→ TASK DESCRIPTION
Give back exactly the lines of the material below that start at the line containing "As 3.972 2.973 1.421" and end at the line containing "As 2.04 9.2 4.501", and no others.

→ EXERCISE MATERIAL

:::

In 6.213 11.365 2.93
Ga 2.048 7.275 2.95
In 2.057 11.356 2.975
In 10.38 11.391 2.995
Ga 10.423 7.464 3.059
As 2.138 9.181 4.491
As 6.267 9.244 4.52
As 10.521 9.354 4.692

One As vacancy (As23Ga12In12, charge -4, atomic moments summing to 0.5 μB), relaxed in r2SCAN+rVV10:
47
Lattice="0 8.3064 -5.8618 0 8.3064 5.8618 12.4066 0 0" pbc="T T T"
As 0.025 7.549 -4.355
As 4.102 7.365 -4.291
As 8.286 7.412 -4.291
In 1.461 11.193 -3.218
In 10.899 11.468 -3.159
In 6.198 11.353 -3.029
Ga 1.999 7.295 -2.867
Ga 6.195 7.336 -2.935
Ga 10.411 7.382 -2.914
As 2.035 13.477 -1.684
As 6.191 5.288 -1.561
As 10.428 5.333 -1.578
As 6.197 13.584 -1.583
As 10.344 13.616 -1.582
As 1.911 5.248 -1.506
As 2.061 9.242 -1.364
As 6.199 9.251 -1.374
As 10.36 9.335 -1.412
In 4.063 13.572 -0.053
Ga 4.108 0.987 -0.015
Ga 8.336 1.04 -0.003
In 4.056 5.194 -0.018
In 8.334 5.246 -0.026
Ga 4.109 9.242 0
Ga 12.398 9.191 0.034
Ga 8.31 9.26 -0.024
In 8.293 13.604 -0.01
In 0.025 13.668 0.025
Ga 0.142 1.61 0.314
In 12.296 4.629 0.337
As 0.001 11.318 1.314
As 4.127 11.315 1.332
As 8.271 11.326 1.328
As 3.972 2.973 1.421
As 8.429 3.039 1.429
As 12.384 7.232 1.505
As 4.127 7.34 1.563
As 8.295 7.376 1.574
Ga 2.009 7.299 2.944
Ga 6.21 7.332 2.934
In 6.202 11.352 2.915
In 10.346 11.381 2.941
Ga 10.398 7.398 2.994
In 2.054 11.331 2.951
As 2.04 9.2 4.501
As 6.222 9.242 4.509
As 10.443 9.303 4.562

One Ga vacancy (As24Ga11In12, charge -3), loosely relaxed in r2SCAN+rVV10:
47
Lattice="0 8.3064 -5.8618 0 8.3064 5.8618 12.4066 0 0" pbc="T T T"
As 0.009 7.672 -4.433
As 4.104 7.389 -4.292
As 8.309 7.391 -4.29
Ga 6.206 7.332 -2.963
In 1.926 11.362 -2.999
In 6.202 11.355 -2.964
In 10.475 11.368 -2.995
Ga 1.952 7.321 -2.946
Ga 10.473 7.319 -2.949
As 2.017 5.276 -1.577
As 6.201 5.293 -1.59
As 10.385 5.276 -1.577
As 2.029 13.608 -1.6
As 6.205 13.601 -1.584
As 10.384 13.613 -1.599
As 2.067 9.241 -1.373
As 6.205 9.234 -1.374
As 10.345 9.244 -1.375
Ga 4.065 0.965 -0.07
Ga 8.345 0.965 -0.068
In 4.102 5.249 -0.018
In 8.301 5.251 -0.018
Ga 0.001 9.279 0.028
Ga 4.126 9.278 0.007
Ga 8.285 9.278 0.004
In 4.098 13.586 -0.015
In 8.313 13.59 -0.018
In -0.001 5.128 0.147
In 0.005 13.706 0.107
As 12.401 2.679 1.154
As 8.297 11.329 1.348
As 4.108 2.996 1.352
As 8.297 2.999 1.353
As 4.11 11.328 1.355
As 0.002 11.35 1.356
As -0.001 7.37 1.581
As 4.125 7.369 1.561
As 8.278 7.371 1.561
Ga 6.2 7.351 2.928
In 6.205 11.339 2.911
Ga 2.069 7.436 3.007
Ga 10.331 7.443 3.006
In 2.051 11.247 3.011
In 10.352 11.253 3.004
As 6.205 9.237 4.505
As 1.895 9.218 4.659
As 10.512 9.228 4.653

One Ga vacancy (As24Ga11In12, charge -2, atomic moments summing to 0.6 μB), relaxed in r2SCAN+rVV10:
47
Lattice="0 8.3064 -5.8618 0 8.3064 5.8618 12.4066 0 0" pbc="T T T"
As 0.013 7.528 -4.387
As 4.138 7.403 -4.301
As 8.277 7.411 -4.306
In 1.929 11.377 -3.019
In 6.212 11.368 -2.966
In 10.484 11.386 -3.015
Ga 6.208 7.338 -2.936
Ga 2.032 7.363 -2.941
Ga 10.384 7.37 -2.949
As 1.996 5.293 -1.584
As 6.2 5.292 -1.591
As 10.4 5.3 -1.596
As 2.05 13.602 -1.6
As 6.205 13.602 -1.569
As 10.364 13.613 -1.602
As 6.206 9.247 -1.369
As 2.067 9.267 -1.379
As 10.347 9.272 -1.381
Ga 4.081 0.972 -0.07
Ga 8.328 0.978 -0.078
In 4.1 5.247 -0.026
In 8.3 5.253 -0.028
Ga 0.003 9.277 0.019
Ga 4.125 9.281 0.009
Ga 8.283 9.281 0.008
In 0.004 13.625 0.047
In 4.104 13.575 0.004
In 8.31 13.583 -0.002
In 12.395 5.163 0.147
As 0.005 2.717 1.138
As 4.113 2.994 1.349
As 8.311 3 1.343
As 4.1 11.319 1.375
As 8.302 11.324 1.363
As 12.404 11.324 1.383
As 4.122 7.367 1.555
As 8.277 7.367 1.555
As 12.402 7.388 1.589
Ga 6.199 7.342 2.925
In 6.205 11.337 2.917
Ga 2.068 7.412 2.999
Ga 10.327 7.429 2.997
In 2.038 11.257 3.036
In 10.353 11.257 3.03
As 6.201 9.229 4.503
As 1.922 9.186 4.661
As 10.489 9.197 4.654

One In vacancy (As24Ga12In11, charge -3), relaxed in r2SCAN+rVV10:
47
Lattice="0 8.3064 -5.8618 0 8.3064 5.8618 12.4066 0 0" pbc="T T T"
As 4.122 7.372 -4.287
As 8.28 7.377 -4.29
As 12.404 7.374 -4.297
In 1.94 11.324 -3.01
In 6.202 11.349 -2.965
In 10.468 11.33 -3.011
Ga 2.051 7.223 -2.854
Ga 10.351 7.226 -2.857
Ga 6.202 7.321 -2.922
As 2.06 13.6 -1.624
As 6.199 13.602 -1.593
As 10.338 13.605 -1.622
As 6.201 5.296 -1.542
As 1.714 5.312 -1.382
As 10.688 5.321 -1.38
As 2.04 9.229 -1.377
As 6.202 9.241 -1.359
As 10.363 9.231 -1.378
In 3.986 5.266 -0.106
In 8.418 5.269 -0.104
Ga 4.106 0.972 0.006
Ga 8.302 0.979 0.005
Ga 4.099 9.264 0.009
Ga 8.304 9.268 0.01
In 4.113 13.566 -0.011
In 8.285 13.569 -0.01
In 12.404 13.558 -0.006
Ga -0.001 1.053 0.109
Ga 12.403 9.181 0.094
As 0.003 3.262 1.143
As 4.111 3.028 1.344
As 8.294 3.033 1.346
As 12.4 7.13 1.414
As 4.111 11.315 1.365
As 8.294 11.32 1.367
As 12.404 11.295 1.354
As 4.104 7.352 1.56
As 8.299 7.356 1.559
Ga 6.203 7.335 2.897
Ga 1.949 7.377 2.891
Ga 10.45 7.382 2.896
In 6.201 11.362 2.934
In 2.043 11.481 3.007
In 10.361 11.49 3.01
As 6.205 9.218 4.496
As 2.044 9.255 4.496
As 10.365 9.259 4.495

One In vacancy (As24Ga12In11, charge -2, atomic moments summing to 0.6 μB), loosely relaxed in r2SCAN+rVV10:
47
Lattice="0 8.3064 -5.8618 0 8.3064 5.8618 12.4066 0 0" pbc="T T T"
As 0.004 7.397 -4.314
As 4.109 7.353 -4.261
As 8.294 7.352 -4.262
In 1.919 11.335 -3.017
In 6.199 11.35 -2.973
In 10.495 11.353 -3.016
Ga 6.203 7.324 -2.908
Ga 10.395 7.268 -2.858
Ga 2.019 7.234 -2.849
As 2.058 13.59 -1.617
As 6.195 13.597 -1.602
As 10.332 13.603 -1.611
As 6.2 5.295 -1.526
As 1.65 5.305 -1.381
As 10.71 5.314 -1.399
As 2.034 9.245 -1.387
As 6.202 9.258 -1.351
As 10.376 9.261 -1.384
In 3.965 5.262 -0.058
Ga 4.096 0.938 -0.004
Ga 8.313 0.954 0.009
In 8.424 5.27 -0.039
Ga 4.092 9.282 0.005
Ga 8.317 9.289 0.006
In 4.115 13.57 -0.012
In 8.281 13.566 -0.01
In 12.4 13.563 -0.003
Ga 0.016 1.084 0.097
Ga 0 9.175 0.08
As -0.001 3.328 1.079
As 4.091 3.001 1.331
As 8.31 3.01 1.345
As 0.012 11.286 1.341
As 12.381 7.1 1.37
As 4.116 11.332 1.375
As 8.305 11.337 1.391
As 4.083 7.37 1.559
As 8.305 7.383 1.568
Ga 1.926 7.342 2.877
Ga 6.197 7.334 2.891
Ga 10.459 7.363 2.889
In 6.203 11.359 2.95
In 10.403 11.44 3.009
In 2.037 11.469 3.009
As 2.038 9.236 4.473
As 6.207 9.206 4.508
As 10.377 9.239 4.499

One interstitial As atom (As25Ga12In12, charge +1), relaxed in r2SCAN+rVV10:
49
Lattice="0 8.3064 -5.8618 0 8.3064 5.8618 12.4066 0 0" pbc="T T T"
As 4.134 7.38 -4.358
As 0.064 7.478 -4.294
As 8.222 7.492 -4.301
As 10.265 10.422 -4.195
Ga 6.155 7.359 -2.963
Ga 10.35 7.5 -3.016
In 1.982 11.315 -2.958
In 6.258 11.322 -2.976
Ga 2.12 7.341 -2.938
In 10.359 11.37 -1.877
As 10.348 5.364 -1.754
As 2.093 5.275 -1.656
As 6.179 5.298 -1.676
As 2.086 13.543 -1.585
As 6.208 13.549 -1.597
As 2.083 9.218 -1.371
As 6.218 9.225 -1.384
As 10.349 13.839 -1.379
As 10.373 8.94 -1.008
Ga 0.095 0.919 -0.167
Ga 8.16 0.909 -0.199
In 8.295 5.409 -0.189
In 12.386 5.382 -0.164
In 4.142 5.21 -0.065
Ga 4.125 0.966 -0.033
Ga 4.152 9.281 -0.02
In 4.152 13.529 -0.01
Ga 0.136 9.206 0.137
Ga 8.181 9.215 0.109
In 0.097 13.649 0.089
In 8.194 13.646 0.09
As 8.134 3.067 0.985
As 0.041 3.053 1.058
As 4.111 2.988 1.333
As 0.011 11.325 1.331
As 4.149 11.297 1.324
As 8.274 11.322 1.329
As 4.139 7.32 1.47
As 0.083 7.29 1.611
As 8.211 7.305 1.597
Ga 10.347 7.345 2.824
Ga 2.159 7.238 2.922
Ga 6.126 7.241 2.902
In 2.084 11.328 2.884
In 6.204 11.332 2.894
In 10.344 11.33 2.907
As 2.139 9.183 4.384
As 6.112 9.172 4.376
As 10.339 9.196 4.428

One interstitial As atom (As25Ga12In12, charge -1), loosely relaxed in r2SCAN+rVV10:
49
Lattice="0 8.3064 -5.8618 0 8.3064 5.8618 12.4066 0 0" pbc="T T T"
As 0.05 7.278 -4.177
As 4.138 7.385 -4.193
As 8.278 7.426 -4.234
Ga 6.21 7.3 -2.868
Ga 10.361 7.491 -2.865
In 1.974 11.329 -2.913
In 10.276 11.369 -2.947
Ga 2.086 7.305 -2.794
In 6.068 11.42 -2.677
As 2.169 5.209 -1.564
As 10.347 5.46 -1.61
As 2.072 13.587 -1.561
As 6.254 5.277 -1.515
As 10.331 13.581 -1.546
As 6.106 13.717 -1.479
As 2.048 9.241 -1.296
As 6.183 9.185 -1.305
As 10.353 9.334 -1.295
As 9.941 2.214 -0.727
In 0.043 5.127 -0.088
Ga 8.263 9.248 0.025
Ga 4.118 9.261 0.044
In 0.012 13.525 0.017
In 8.241 13.685 -0.017
Ga 0.309 0.746 0.094
Ga 4.272 0.962 0.104
Ga 8.099 1.044 0.134
In 4.188 5.206 0.071
In 8.341 5.241 0.073
Ga 12.404 9.236 0.103
In 4.058 13.59 0.114
As 8.039 11.379 1.202
As 12.358 2.892 1.321
As 4.051 11.297 1.388
As 12.292 11.314 1.409
As 4.124 2.991 1.457
As 0.062 7.214 1.496
As 8.051 3.085 1.569
As 4.132 7.361 1.573
As 8.286 7.396 1.626
In 10.035 11.591 2.784
Ga 10.405 7.237 2.924
Ga 6.179 7.358 2.938
Ga 2.087 7.32 2.964
In 1.971 11.263 2.977
In 6.126 11.361 2.98
As 11.472 9.116 3.916
As 6.203 9.231 4.514
As 2.316 9.191 4.567

One interstitial As atom (As25Ga12In12, charge -3), relaxed in r2SCAN+rVV10:
49
Lattice="0 8.3064 -5.8618 0 8.3064 5.8618 12.4066 0 0" pbc="T T T"
As 4.054 7.395 -4.336
As 8.129 7.353 -4.306
As 12.392 7.444 -4.285
Ga 2.026 7.23 -2.965
Ga 6.066 7.331 -2.98
In 10.453 11.213 -2.899
In 2.13 11.231 -2.837
In 6.244 11.284 -2.842
As 11.293 5.572 -2.575
Ga 9.587 7.201 -2.36
As 6.039 5.307 -1.619
As 2.097 13.535 -1.556
As 10.417 13.514 -1.573
As 6.252 13.574 -1.554
As 2.053 5.251 -1.489
As 2.158 9.089 -1.328
As 6.263 9.165 -1.288
As 10.409 9.221 -1.246
In 8.236 6.08 -0.507
As 9.734 4.067 -0.255
Ga 0.125 0.965 0.006
Ga 4.128 0.997 -0.003
In 12.17 5.244 -0.04
Ga 0.107 9.216 0.044
In 4.175 13.561 0.007
In 8.351 13.578 0.009
Ga 8.355 0.935 0.077
In 4.107 5.237 0.071
Ga 4.187 9.222 0.057
Ga 8.356 9.352 0.146
In 0.045 13.611 0.09
As 12.349 11.248 1.328
As 4.127 11.3 1.347
As 0.145 2.991 1.402
As 4.189 2.987 1.414
As 8.232 11.401 1.425
As 8.323 2.9 1.481
As 0.006 7.316 1.595
As 4.158 7.349 1.641
As 8.259 7.457 1.713
In 2.013 11.396 2.889
Ga 2.07 7.277 2.976
Ga 6.205 7.348 3.028
Ga 10.368 7.277 3.012
In 6.162 11.342 2.983
In 10.265 11.421 3.067
As 2.123 9.26 4.421
As 10.415 9.174 4.521
As 6.24 9.248 4.573

One interstitial As atom (As25Ga12In12, charge -2, atomic moments summing to 0.5 μB), loosely relaxed in r2SCAN+rVV10:
49
Lattice="0 8.3064 -5.8618 0 8.3064 5.8618 12.4066 0 0" pbc="T T T"
As 4.041 7.374 -4.298
As 8.137 7.438 -4.31
As 12.341 7.482 -4.285
In 10.27 11.277 -2.962
Ga 1.992 7.244 -2.923
Ga 6.074 7.322 -2.937
Ga 10.062 7.342 -2.802
In 2.139 11.237 -2.756
In 6.256 11.236 -2.815
As 11.336 5.373 -2.473
As 6.177 5.306 -1.589
As 2.111 5.235 -1.483
As 10.36 13.518 -1.548
As 2.025 13.553 -1.507
As 6.192 13.554 -1.544
As 2.147 9.074 -1.294
As 6.211 9.14 -1.256
As 10.331 9.244 -1.28
In 8.478 6.096 -0.616
As 10.045 4.131 -0.446
Ga 0.051 1.006 -0.002
Ga 4.104 0.994 0.045
Ga 0.059 9.18 -0.011
In 4.129 13.561 0.021
In 8.283 13.634 0.01
Ga 8.264 1.083 0.096
In 4.202 5.225 0.083
Ga 4.158 9.198 0.112
Ga 8.288 9.319 0.148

:::

→ EXERCISE RESULT
As 3.972 2.973 1.421
As 8.429 3.039 1.429
As 12.384 7.232 1.505
As 4.127 7.34 1.563
As 8.295 7.376 1.574
Ga 2.009 7.299 2.944
Ga 6.21 7.332 2.934
In 6.202 11.352 2.915
In 10.346 11.381 2.941
Ga 10.398 7.398 2.994
In 2.054 11.331 2.951
As 2.04 9.2 4.501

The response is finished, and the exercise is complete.